Task objective => Extract the lines from the first line of the records below through the line containing "tetragonal AgHg2AlS4(112) slab", inclusive, and reproduce them exactly as written.

Dataset records =>
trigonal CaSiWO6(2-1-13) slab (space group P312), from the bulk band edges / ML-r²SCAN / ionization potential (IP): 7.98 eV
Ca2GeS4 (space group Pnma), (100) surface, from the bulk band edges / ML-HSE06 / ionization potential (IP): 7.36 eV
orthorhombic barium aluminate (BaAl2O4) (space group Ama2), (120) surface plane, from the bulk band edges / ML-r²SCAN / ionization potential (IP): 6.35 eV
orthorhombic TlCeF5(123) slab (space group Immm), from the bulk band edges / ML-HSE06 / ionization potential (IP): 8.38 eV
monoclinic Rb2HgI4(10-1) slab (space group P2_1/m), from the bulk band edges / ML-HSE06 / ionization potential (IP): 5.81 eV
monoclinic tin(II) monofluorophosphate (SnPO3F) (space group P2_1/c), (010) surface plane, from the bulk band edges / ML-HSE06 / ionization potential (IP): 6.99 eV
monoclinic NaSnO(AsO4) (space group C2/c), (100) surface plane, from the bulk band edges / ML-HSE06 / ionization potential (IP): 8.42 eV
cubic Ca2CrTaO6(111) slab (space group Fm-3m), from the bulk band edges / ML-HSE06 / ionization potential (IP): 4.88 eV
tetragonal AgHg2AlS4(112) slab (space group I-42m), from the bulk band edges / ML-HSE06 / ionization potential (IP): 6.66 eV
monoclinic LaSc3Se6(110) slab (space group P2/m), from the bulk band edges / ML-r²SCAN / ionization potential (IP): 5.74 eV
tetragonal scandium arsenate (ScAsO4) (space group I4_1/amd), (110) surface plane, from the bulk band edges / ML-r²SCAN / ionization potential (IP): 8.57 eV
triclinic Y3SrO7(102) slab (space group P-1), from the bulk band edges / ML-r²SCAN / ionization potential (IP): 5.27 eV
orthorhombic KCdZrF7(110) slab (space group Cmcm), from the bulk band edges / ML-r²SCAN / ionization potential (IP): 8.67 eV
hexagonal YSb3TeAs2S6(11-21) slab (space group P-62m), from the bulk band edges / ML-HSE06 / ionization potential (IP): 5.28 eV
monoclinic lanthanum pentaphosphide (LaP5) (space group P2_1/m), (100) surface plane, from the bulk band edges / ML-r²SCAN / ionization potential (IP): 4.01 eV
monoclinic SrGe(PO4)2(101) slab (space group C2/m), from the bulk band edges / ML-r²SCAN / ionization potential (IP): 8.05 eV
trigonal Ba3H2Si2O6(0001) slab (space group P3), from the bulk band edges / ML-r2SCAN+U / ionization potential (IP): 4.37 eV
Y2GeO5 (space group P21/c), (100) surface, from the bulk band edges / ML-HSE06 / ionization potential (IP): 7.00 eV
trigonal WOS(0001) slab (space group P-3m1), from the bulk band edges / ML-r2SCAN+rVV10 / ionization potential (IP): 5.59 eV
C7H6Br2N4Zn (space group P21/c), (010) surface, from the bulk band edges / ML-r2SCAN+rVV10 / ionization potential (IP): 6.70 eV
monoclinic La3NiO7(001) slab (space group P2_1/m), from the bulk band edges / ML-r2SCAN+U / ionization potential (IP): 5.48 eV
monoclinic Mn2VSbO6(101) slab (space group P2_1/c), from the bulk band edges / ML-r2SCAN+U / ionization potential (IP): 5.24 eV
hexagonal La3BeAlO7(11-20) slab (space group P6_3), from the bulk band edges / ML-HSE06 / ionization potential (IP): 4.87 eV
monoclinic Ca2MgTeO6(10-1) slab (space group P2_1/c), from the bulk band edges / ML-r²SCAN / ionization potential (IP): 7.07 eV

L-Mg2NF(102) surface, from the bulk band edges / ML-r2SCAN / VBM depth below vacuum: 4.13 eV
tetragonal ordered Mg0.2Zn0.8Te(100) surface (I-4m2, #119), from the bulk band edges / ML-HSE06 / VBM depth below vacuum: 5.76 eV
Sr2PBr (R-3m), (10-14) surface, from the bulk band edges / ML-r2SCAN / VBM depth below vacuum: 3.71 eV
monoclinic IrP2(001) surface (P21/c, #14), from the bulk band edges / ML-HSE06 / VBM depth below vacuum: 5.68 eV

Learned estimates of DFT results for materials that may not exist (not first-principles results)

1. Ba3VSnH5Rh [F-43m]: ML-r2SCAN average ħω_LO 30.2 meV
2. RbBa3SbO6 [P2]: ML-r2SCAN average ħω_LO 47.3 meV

Solved problem =>
trigonal CaSiWO6(2-1-13) slab (space group P312), from the bulk band edges / ML-r²SCAN / ionization potential (IP): 7.98 eV
Ca2GeS4 (space group Pnma), (100) surface, from the bulk band edges / ML-HSE06 / ionization potential (IP): 7.36 eV
orthorhombic barium aluminate (BaAl2O4) (space group Ama2), (120) surface plane, from the bulk band edges / ML-r²SCAN / ionization potential (IP): 6.35 eV
orthorhombic TlCeF5(123) slab (space group Immm), from the bulk band edges / ML-HSE06 / ionization potential (IP): 8.38 eV
monoclinic Rb2HgI4(10-1) slab (space group P2_1/m), from the bulk band edges / ML-HSE06 / ionization potential (IP): 5.81 eV
monoclinic tin(II) monofluorophosphate (SnPO3F) (space group P2_1/c), (010) surface plane, from the bulk band edges / ML-HSE06 / ionization potential (IP): 6.99 eV
monoclinic NaSnO(AsO4) (space group C2/c), (100) surface plane, from the bulk band edges / ML-HSE06 / ionization potential (IP): 8.42 eV
cubic Ca2CrTaO6(111) slab (space group Fm-3m), from the bulk band edges / ML-HSE06 / ionization potential (IP): 4.88 eV
tetragonal AgHg2AlS4(112) slab (space group I-42m), from the bulk band edges / ML-HSE06 / ionization potential (IP): 6.66 eV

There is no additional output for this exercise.